### Work to complete
The answer should be an exact repeat of the stretch of material below from the line containing "With ML-r2SCAN meta-GGA, we obtain for HfCu6Si2" through the line containing "Y2ScGeAu4 [I-4, tetragonal]".

───

Ba3Mn2RuO9 (R3m) was studied in ML-r2SCAN+U and HSE06, where its clamped-ion dielectric permittivity ε(∞) equals 5.4.

rhombohedral SnSiSe3 (R-3) was studied in ML-HSE06, where its clamped-ion dielectric permittivity ε(∞) equals 9.

monoclinic Pr5As2O10Br (C2/m) was studied in ML-r2SCAN, where its clamped-ion dielectric permittivity ε(∞) equals 4.3.

triclinic rubidium cadmium plutonium oxide Rb2CdPu3O12 (P1) was studied in ML-r2SCAN+U and HSE06, where its clamped-ion dielectric permittivity ε(∞) equals 3.9.

Within ML-HSE06, MgMnMo2O6 (R3) is found to have a clamped-ion dielectric permittivity ε(∞) of 5.6.

cubic copper niobium telluride Cu3NbTe4 (P-43m) was studied in ML-HSE06, where its clamped-ion dielectric permittivity ε(∞) equals 8.

tetragonal silver zinc aluminum selenide AgZn2AlSe4 (I-42m) was studied in ML-r2SCAN and r2SCAN+rVV10, where its clamped-ion dielectric permittivity ε(∞) equals 6.3.

Within ML-r2SCAN, monoclinic sodium nickel oxide Na6NiO4 (Cc) is found to have a clamped-ion dielectric permittivity ε(∞) of 3.2.

CuGaAl4Se8 (P-42m) was studied in ML-HSE06, where its clamped-ion dielectric permittivity ε(∞) equals 5.9.

Within ML-HSE06, monoclinic Al(OH)2F·2H2O (C2/c) is found to have a clamped-ion dielectric permittivity ε(∞) of 2.1.

Within ML-r2SCAN, monoclinic barium thorium oxide BaTh2O5 (C2/m) is found to have a clamped-ion dielectric permittivity ε(∞) of 4.1.

Within ML-HSE06, Li2FeP4O12 (Pc) is found to have a clamped-ion dielectric permittivity ε(∞) of 2.5.

orthorhombic Ba4B6O13 (Iba2) was studied in ML-r2SCAN, where its ion-clamped dielectric constant (r²SCAN) equals 2.8.

Within ML-HSE06, tetragonal silver aluminum tin telluride AgAlSnTe4 (I-4) is found to have a clamped-ion dielectric permittivity ε(∞) of 9.

monoclinic Ta2Te3O14 (P21/c) was studied in ML-HSE06, on the structure from r2SCAN+U, where its clamped-ion dielectric permittivity ε(∞) equals 4.1.

Within ML-r2SCAN, tetragonal iron trigallide (P42/mnm) is found to have a clamped-ion dielectric permittivity ε(∞) of 23.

{"compound": "MgSiO3", "space_group": "No. 148", "system": "ytterbium atom occupying a magnesium lattice site (Yb(Mg))", "method": "ML-HSE06", "remark": "further charges may be stable", "donor level (0/+) above Ev [eV]": 4.71}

Al2O3–CrW interface; ML-r2SCAN meta-GGA (remark: a learned potential made the glass; this method failed a lab check); EWF: 4.07 eV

# Machine-learning estimates for real and hypothetical materials (not calculations)

With ML-r2SCAN meta-GGA, we obtain for HfCu6Si2 (space group P4/mmm, no. 123) an energy of formation of -0.21 eV/atom.

With ML-r2SCAN meta-GGA, we obtain for BaPt2Zn9 (space group I41/amd, no. 141) an energy of formation of -0.42 eV/atom.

Y2ScGeAu4 [I-4, tetragonal] by ML-DFT (r2SCAN) → lowest plasmon 12 eV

ML-r2SCAN, quasi-harmonic to first order gives BeCa2BaO4 (No. 121) a mean linear thermal expansion at 300 K by r2SCAN of 11 10⁻⁶/K. ML-r2SCAN+rVV10 predicts that C13H13BrCl2O4 (P-1) has a hole mass of 10 m_e. ML-DFT (r2SCAN) predicts that FeCr4Sn9 (No. 194) has an energy of formation of 0.1 eV/atom. ML-DFT (LDA) gives ScHfCN (P4/nmm) an energy of formation of -1.6 eV/atom. ML-DFT (r2SCAN) gives the (10-12) surface of Hf3Pd3Al2 (P63/mcm) a work function of 4.1 eV. an ML model of the study of a defect (r2SCAN, against HSE06's band edges, with one trapped carrier's self-interaction removed) predicts that lithium at an interstitial site in GaNaGeO4 (No. 146) (remark: further charges may be stable) has a defect's formation energy in mid-gap, under the growth that favours it of -0.7 eV. an ML model of the study of adsorption in HSE06 (starting from r2SCAN+rVV10's structures) gives the (10-11) surface of NbRuS4 (R-3m) an adsorption energy of H by HSE06 of -0.6 eV. ML-r2SCAN+rVV10 gives a-Ga0.72P0.19Ti0.09O1.735 (remark: a learned potential made the glass) a density of 4.3 g/cm³. ML-r2SCAN+rVV10 with HSE06 band edges predicts that Zn2SnO4(001) [Imma] [spinel (100)] deposited on AgYTe2(100) [P-421m], coincidence cell 2 has a valence offset (film less substrate) of -2.5 eV. ML-HSE06 with spin–orbit coupling predicts that Zn0.25Cd0.75Se/Hg0.1875Zn0.5Cd0.3125Se on Zn0.625Cd0.375Se(001) (remark: this method failed a lab check) has an electron barrier from the first layer into the second of -0.1 eV. ML-DFT (r2SCAN) gives a dilute Zr dopant in fcc gold a heat of solution from its element of -1.8 eV. ML-DFT (r2SCAN) predicts that a dilute Si dopant in magnesium (No. 227) has a heat of solution from its element of 0.0 eV. ML-DFT (r2SCAN) gives PdSnTa4 (No. 124) a plasma frequency of 2.7 eV. ML-DFT (r2SCAN) predicts that a (001)-oriented surface of Zr3Mg2Ge4 (No. 14) has a work function of 3.8 eV. ML-DFT (r2SCAN) gives amorphous silicon lutetium oxynitride (Lu/(Si+Lu) = 0.25, N/(N+O) = 0.5) (remark: a learned potential made the glass) a static dielectric constant of 9. ML-r2SCAN+rVV10 predicts that the interface between Pd(111) and NaTaO3(120) (remark: this method failed a lab check) has a work of separation of 0.9 J/m². ML-hybrid DFT (HSE06) gives NaCd2Zn2P3 (R-3m) an estimated band gap of 1.0 eV. ML-r2SCAN with HSE06 band edges predicts that a chlorine dopant on an oxygen site in Ti2ON2 (No. 12) (remark: further charges may be stable) has a transition level above valence band (+1/0) of 2.2 eV. ML-r2SCAN+U gives a (101)-oriented surface of PbNbF6 (No. 2) (from the bulk band edges) an ionization energy of 4.8 eV. ML-r2SCAN+rVV10 with HSE06 band edges gives the interface between Sb(0001) and InTaO4(−111) an electron barrier of 2.1 eV. an ML model of the study of adsorption in HSE06+D4 (starting from r2SCAN's structures) predicts that the (2-1-11) surface of WAlSi (P3212) has an adsorption energy of H by HSE06+D4 of -0.7 eV. ML-r2SCAN+rVV10 gives VB(001) [Cmcm] deposited on Cu(100) [Fm-3m], coincidence cell 2 (remark: this method failed a lab check) a work of separation of 3.6 J/m². ML-DFT (r2SCAN) gives Rh2Mn2LiRbF12 (No. 163) a mean electron mass of 16 m_e. ML-RPBE predicts that a (112)-oriented surface of SnCaTa2 (No. 139) has an adsorption energy of OH by RPBE of -1.9 eV.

───

### Response
With ML-r2SCAN meta-GGA, we obtain for HfCu6Si2 (space group P4/mmm, no. 123) an energy of formation of -0.21 eV/atom.

With ML-r2SCAN meta-GGA, we obtain for BaPt2Zn9 (space group I41/amd, no. 141) an energy of formation of -0.42 eV/atom.

Y2ScGeAu4 [I-4, tetragonal] by ML-DFT (r2SCAN) → lowest plasmon 12 eV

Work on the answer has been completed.